For the data below, the lines that hold "current" should be counted; only the resulting number is expected.

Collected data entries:
· · · ·

| crystal | symmetry | method | result |
|---|---|---|---|
| orthorhombic YPtSn₄ | Cmcm, No. 63 | r2SCAN | ρλ along the worst axis 66.3 ×10⁻¹⁶ Ω m² |
| tetragonal Ti₄Mn₃Au | P4/mmm, No. 123 | r2SCAN | ρλ along the worst axis 15.9 ×10⁻¹⁶ Ω m²; spin polarisation of the current 21 % |
| LaRhGeSi | P21/m | r2SCAN | ρλ along the worst axis 27.1 ×10⁻¹⁶ Ω m² |
| monoclinic Ag₃Ni₃TeO₈ | C2/m, No. 12 | r²SCAN+U | ρλ along the worst axis 52.5 ×10⁻¹⁶ Ω m²; spin polarisation of the current 42 % |
| rhombohedral TiMo₄ | R3̄m, No. 166 | r2SCAN | ρλ along the worst axis 14.2 ×10⁻¹⁶ Ω m² |
| tetragonal Sr₄Zn₃Sb₈ | I4̄2m, No. 121 | r²SCAN+rVV10 | ρλ along the worst axis 170 ×10⁻¹⁶ Ω m² |
| orthorhombic Ca₃Pt₃Cu | Cmcm, No. 63 | r2SCAN | ρλ along the worst axis 25.9 ×10⁻¹⁶ Ω m² |
| shandite-type Rh₃Pb₂S₂ | - | r2SCAN | ρλ along the worst axis 26.9 ×10⁻¹⁶ Ω m² |
| tetragonal Y₂SnTe | P4/mmm, No. 123 | r²SCAN+rVV10 | ρλ along the worst axis 45.0 ×10⁻¹⁶ Ω m² |
| SrPd8Ga4 | I4/mmm | r2SCAN | ρλ along the worst axis 17.4 ×10⁻¹⁶ Ω m² |
| tetragonal VRu₂Be | P4/mmm, No. 123 | r2SCAN | ρλ along the worst axis 14.0 ×10⁻¹⁶ Ω m² |
| La3AuN | P4/mbm | r²SCAN+rVV10 | ρλ along the worst axis 20.7 ×10⁻¹⁶ Ω m² |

· · · ·

Result below:
2